§ **Your assignment**: Every line of the records below from the line with "Si 1.92 7.681 17.474" up to and including the line with "Al 2.189 9.506 53.176" must be reproduced exactly, and no line outside that range.

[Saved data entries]
════════

Relaxed structures: P-4m2 AlGaAs2(100) [zincblende (110)] on Fd-3m Si(100)

2 cells of AlGaAs2(100) on 3 of Si(100), with [010] along [011]; the film is strained by +1.6% and −3.9% in the plane and +0.2% along its normal. The learned potential PET-MAD placed the film on the substrate, for up to three pairs of terminations. DFT then relaxed up to 6 Å on each side of the interface, with the rest of the substrate held and the rest of the film rigid, and the same atoms of each slab alone.

The interface (12 Al, 24 As, 12 Ga, 6 H and 51 Si atoms), relaxed in r2SCAN+rVV10:
105
Lattice="3.8403 0 0 0 11.5209 0 0 0 60.48" pbc="T T F"
H 1.923 1.66 6.667
H 1.923 5.5 6.667
H 1.923 9.34 6.667
H 1.915 3.691 7.817
H 1.915 7.531 7.817
H 1.915 11.371 7.817
Si 1.92 2.223 8.041
Si 1.92 6.063 8.041
Si 1.92 9.904 8.041
Si 3.839 1.896 9.332
Si 3.839 5.736 9.332
Si 3.839 9.576 9.332
Si 0 3.818 10.689
Si 0 7.658 10.689
Si 0 11.498 10.689
Si 1.92 0.002 12.045
Si 1.92 3.842 12.045
Si 1.92 7.683 12.045
Si 1.92 1.92 13.399
Si 1.92 5.76 13.399
Si 1.92 9.601 13.399
Si 0 1.92 14.757
Si 0 5.76 14.757
Si 0 9.601 14.757
Si 0 0 16.115
Si 0 3.84 16.115
Si 0 7.681 16.115
Si 1.92 0 17.472
Si 1.92 3.84 17.472
Si 1.92 7.681 17.472
Si 1.92 1.92 18.83
Si 1.92 5.76 18.83
Si 1.92 9.601 18.83
Si 0 1.92 20.188
Si 0 5.76 20.188
Si 0 9.601 20.188
Si 0 0 21.546
Si 0 3.84 21.546
Si 0 7.681 21.546
Si 1.92 0 22.903
Si 1.92 3.84 22.903
Si 1.92 7.681 22.903
Si 1.92 1.92 24.261
Si 1.92 5.76 24.261
Si 1.92 9.601 24.261
Si 3.823 1.949 25.618
Si 0.003 5.746 25.609
Si 0.017 9.569 25.644
Si 0.023 0.017 26.939
Si 3.667 3.866 27.008
Si 0.151 7.616 27.008
Si 1.95 0.09 28.293
Si 1.706 3.901 28.404
Si 2.108 7.581 28.399
Si 2.087 9.628 29.464
Si 1.994 1.94 29.73
Si 1.485 5.824 29.926
Al 0.16 2.526 31.34
Al 0.366 7.604 31.55
As 2.142 4.262 31.687
As 2.266 9.198 31.724
As 0.228 1.024 33.383
Ga 2.157 11.036 33.474
As 0.257 6.712 33.806
Ga 2.177 5.295 33.855
Al 0.245 2.29 35.546
As 2.163 9.708 35.567
As 2.167 3.752 35.685
Al 0.245 8.237 35.658
As 0.244 0.982 37.618
Ga 2.164 5.263 37.617
As 0.244 6.743 37.618
Ga 2.164 11.023 37.617
Al 0.245 2.38 39.62
As 2.166 3.846 39.62
Al 0.245 8.141 39.62
As 2.166 9.607 39.62
As 0.244 0.982 41.622
Ga 2.164 5.263 41.622
As 0.244 6.743 41.622
Ga 2.164 11.023 41.622
Al 0.245 2.38 43.624
As 2.166 3.846 43.624
Al 0.245 8.141 43.624
As 2.166 9.607 43.624
As 0.244 0.982 45.626
Ga 2.164 5.263 45.626
As 0.244 6.743 45.626
Ga 2.164 11.023 45.626
Al 0.245 2.38 47.628
As 2.166 3.846 47.628
Al 0.245 8.141 47.628
As 2.166 9.607 47.628
Ga 2.169 5.28 49.603
Ga 2.169 11.041 49.603
As 0.249 1.009 49.653
As 0.249 6.769 49.653
As 2.171 3.839 51.599
As 2.171 9.599 51.599
Al 0.251 2.364 51.736
Al 0.251 8.124 51.736
Ga 2.167 5.684 53.145
Ga 2.167 11.445 53.145
As 0.248 1.133 53.87
As 0.248 6.894 53.87

The strained slab of P-4m2 AlGaAs2(100) [zincblende (110)] alone (12 Al, 24 As and 12 Ga atoms), relaxed in r2SCAN+rVV10:
48
Lattice="3.8403 0 0 0 11.5209 0 0 0 35.84" pbc="T T F"
As 2.174 4.026 6.658
As 2.174 9.786 6.658
Al 0.254 2.794 7.357
Al 0.254 8.555 7.357
Ga 2.175 5.224 8.816
Ga 2.175 10.984 8.816
As 0.255 0.95 8.918
As 0.255 6.71 8.918
Al 0.255 2.374 10.928
As 2.175 3.863 10.888
Al 0.255 8.135 10.928
As 2.175 9.623 10.888
As 0.254 0.962 12.916
Ga 2.174 5.243 12.916
As 0.254 6.723 12.916
Ga 2.174 11.003 12.916
Al 0.255 2.361 14.918
As 2.176 3.826 14.918
Al 0.255 8.121 14.918
As 2.176 9.587 14.918
As 0.254 0.962 16.92
Ga 2.174 5.243 16.92
As 0.254 6.723 16.92
Ga 2.174 11.003 16.92
Al 0.255 2.361 18.922
As 2.176 3.826 18.922
Al 0.255 8.121 18.922
As 2.176 9.587 18.922
As 0.254 0.962 20.924
Ga 2.174 5.243 20.924
As 0.254 6.723 20.924
Ga 2.174 11.003 20.924
Al 0.255 2.361 22.926
As 2.176 3.826 22.926
Al 0.255 8.121 22.926
As 2.176 9.587 22.926
Ga 2.179 5.261 24.901
Ga 2.179 11.021 24.901
As 0.259 0.989 24.952
As 0.259 6.749 24.952
As 2.18 3.819 26.897
As 2.18 9.579 26.897
Al 0.261 2.344 27.034
Al 0.261 8.104 27.034
Ga 2.177 5.665 28.443
Ga 2.177 11.425 28.443
As 0.257 1.113 29.168
As 0.257 6.874 29.168

The interface (12 Al, 24 As, 12 Ga, 6 H and 51 Si atoms), relaxed in r2SCAN+rVV10:
105
Lattice="3.8403 0 0 0 11.5209 0 0 0 60.48" pbc="T T F"
H 1.923 1.66 6.669
H 1.923 5.5 6.669
H 1.923 9.34 6.669
H 1.915 3.691 7.819
H 1.915 7.531 7.819
H 1.915 11.371 7.819
Si 1.92 2.223 8.042
Si 1.92 6.063 8.042
Si 1.92 9.904 8.042
Si 3.839 1.896 9.334
Si 3.839 5.736 9.334
Si 3.839 9.576 9.334
Si 0 3.818 10.69
Si 0 7.658 10.69
Si 0 11.498 10.69
Si 1.92 0.002 12.046
Si 1.92 3.842 12.046
Si 1.92 7.683 12.046
Si 1.92 1.92 13.401
Si 1.92 5.76 13.401
Si 1.92 9.601 13.401
Si 0 1.92 14.758
Si 0 5.76 14.758
Si 0 9.601 14.758
Si 0 0 16.116
Si 0 3.84 16.116
Si 0 7.681 16.116
Si 1.92 0 17.474
Si 1.92 3.84 17.474
Si 1.92 7.681 17.474
Si 1.92 1.92 18.832
Si 1.92 5.76 18.832
Si 1.92 9.601 18.832
Si 0 1.92 20.189
Si 0 5.76 20.189
Si 0 9.601 20.189
Si 0 0 21.547
Si 0 3.84 21.547
Si 0 7.681 21.547
Si 1.92 0 22.905
Si 1.92 3.84 22.905
Si 1.92 7.681 22.905
Si 1.92 1.92 24.263
Si 1.92 5.76 24.263
Si 1.92 9.601 24.263
Si 0.016 1.893 25.65
Si 3.824 5.789 25.617
Si 0.003 9.587 25.609
Si 0.019 3.865 26.947
Si 3.668 7.705 27.006
Si 0.147 11.455 27.009
Si 1.945 3.938 28.303
Si 1.709 7.75 28.399
Si 2.102 11.434 28.395
Si 2.112 1.957 29.458
Si 1.992 5.798 29.738
Si 1.538 9.668 29.932
Ga 0.153 6.295 31.288
Ga 0.418 11.373 31.578
As 2.314 1.472 31.698
As 2.176 8.106 31.676
Al 2.183 3.317 33.434
As 0.251 4.837 33.366
As 0.294 10.511 33.847
Al 2.214 9.101 33.87
Ga 0.27 6.083 35.536
As 2.191 2.013 35.552
Ga 0.273 0.546 35.67
As 2.193 7.539 35.686
Al 2.191 3.316 37.61
As 0.272 4.782 37.609
Al 2.191 9.077 37.61
As 0.272 10.542 37.609
Ga 0.27 0.438 39.611
As 2.191 1.918 39.612
Ga 0.27 6.198 39.611
As 2.191 7.678 39.612
Al 2.191 3.316 41.614
As 0.272 4.782 41.614
Al 2.191 9.077 41.614
As 0.272 10.542 41.614
Ga 0.27 0.438 43.615
As 2.191 1.918 43.616
Ga 0.27 6.198 43.615
As 2.191 7.678 43.616
Al 2.191 3.316 45.618
As 0.272 4.782 45.618
Al 2.191 9.077 45.618
As 0.272 10.542 45.618
Ga 0.27 0.438 47.62
As 2.191 1.918 47.62
Ga 0.27 6.198 47.62
As 2.191 7.678 47.62
Al 2.192 3.331 49.608
As 0.272 4.812 49.638
Al 2.192 9.091 49.608
As 0.272 10.572 49.638
As 2.196 1.907 51.606
As 2.196 7.668 51.606
Ga 0.277 0.42 51.711
Ga 0.277 6.181 51.711
Al 2.189 3.745 53.176
Al 2.189 9.506 53.176
As 0.27 4.978 53.865
As 0.27 10.738 53.865

The strained slab of P-4m2 AlGaAs2(100) [zincblende (110)] alone (12 Al, 24 As and 12 Ga atoms), relaxed in r2SCAN+rVV10:
48
Lattice="3.8403 0 0 0 11.5209 0 0 0 35.84" pbc="T T F"
As 2.199 2.05 6.667
As 2.199 7.811 6.667
Ga 0.279 0.837 7.391
Ga 0.279 6.598 7.391
Al 2.2 3.276 8.806
Al 2.2 9.036 8.806
As 0.28 4.756 8.936
As 0.279 10.516 8.936
Ga 0.28 0.432 10.935
As 2.2 1.917 10.883
Ga 0.28 6.193 10.935
As 2.2 7.677 10.883
Al 2.199 3.3 12.911
As 0.279 4.766 12.911
Al 2.199 9.06 12.911
As 0.279 10.526 12.911
Ga 0.277 0.422 14.913
As 2.198 1.902 14.913
Ga 0.277 6.182 14.913
As 2.198 7.662 14.913
Al 2.199 3.3 16.915
As 0.279 4.766 16.915
Al 2.199 9.06 16.915
As 0.279 10.526 16.915
Ga 0.277 0.422 18.917
As 2.198 1.902 18.918
Ga 0.277 6.182 18.917
As 2.198 7.662 18.918
Al 2.199 3.3 20.919
As 0.279 4.766 20.919
Al 2.199 9.06 20.919
As 0.279 10.526 20.919
Ga 0.277 0.422 22.921
As 2.198 1.902 22.922
Ga 0.277 6.182 22.921
As 2.198 7.662 22.922
Al 2.199 3.315 24.909
As 0.279 4.796 24.939
Al 2.199 9.075 24.909
As 0.279 10.556 24.939
As 2.204 1.891 26.908
As 2.204 7.652 26.908
Ga 0.285 0.404 27.013
Ga 0.285 6.164 27.013
Al 2.196 3.729 28.478
Al 2.196 9.489 28.478
As 0.278 4.962 29.167
As 0.278 10.722 29.167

════════

§ **Finished task**:
Si 1.92 7.681 17.474
Si 1.92 1.92 18.832
Si 1.92 5.76 18.832
Si 1.92 9.601 18.832
Si 0 1.92 20.189
Si 0 5.76 20.189
Si 0 9.601 20.189
Si 0 0 21.547
Si 0 3.84 21.547
Si 0 7.681 21.547
Si 1.92 0 22.905
Si 1.92 3.84 22.905
Si 1.92 7.681 22.905
Si 1.92 1.92 24.263
Si 1.92 5.76 24.263
Si 1.92 9.601 24.263
Si 0.016 1.893 25.65
Si 3.824 5.789 25.617
Si 0.003 9.587 25.609
Si 0.019 3.865 26.947
Si 3.668 7.705 27.006
Si 0.147 11.455 27.009
Si 1.945 3.938 28.303
Si 1.709 7.75 28.399
Si 2.102 11.434 28.395
Si 2.112 1.957 29.458
Si 1.992 5.798 29.738
Si 1.538 9.668 29.932
Ga 0.153 6.295 31.288
Ga 0.418 11.373 31.578
As 2.314 1.472 31.698
As 2.176 8.106 31.676
Al 2.183 3.317 33.434
As 0.251 4.837 33.366
As 0.294 10.511 33.847
Al 2.214 9.101 33.87
Ga 0.27 6.083 35.536
As 2.191 2.013 35.552
Ga 0.273 0.546 35.67
As 2.193 7.539 35.686
Al 2.191 3.316 37.61
As 0.272 4.782 37.609
Al 2.191 9.077 37.61
As 0.272 10.542 37.609
Ga 0.27 0.438 39.611
As 2.191 1.918 39.612
Ga 0.27 6.198 39.611
As 2.191 7.678 39.612
Al 2.191 3.316 41.614
As 0.272 4.782 41.614
Al 2.191 9.077 41.614
As 0.272 10.542 41.614
Ga 0.27 0.438 43.615
As 2.191 1.918 43.616
Ga 0.27 6.198 43.615
As 2.191 7.678 43.616
Al 2.191 3.316 45.618
As 0.272 4.782 45.618
Al 2.191 9.077 45.618
As 0.272 10.542 45.618
Ga 0.27 0.438 47.62
As 2.191 1.918 47.62
Ga 0.27 6.198 47.62
As 2.191 7.678 47.62
Al 2.192 3.331 49.608
As 0.272 4.812 49.638
Al 2.192 9.091 49.608
As 0.272 10.572 49.638
As 2.196 1.907 51.606
As 2.196 7.668 51.606
Ga 0.277 0.42 51.711
Ga 0.277 6.181 51.711
Al 2.189 3.745 53.176
Al 2.189 9.506 53.176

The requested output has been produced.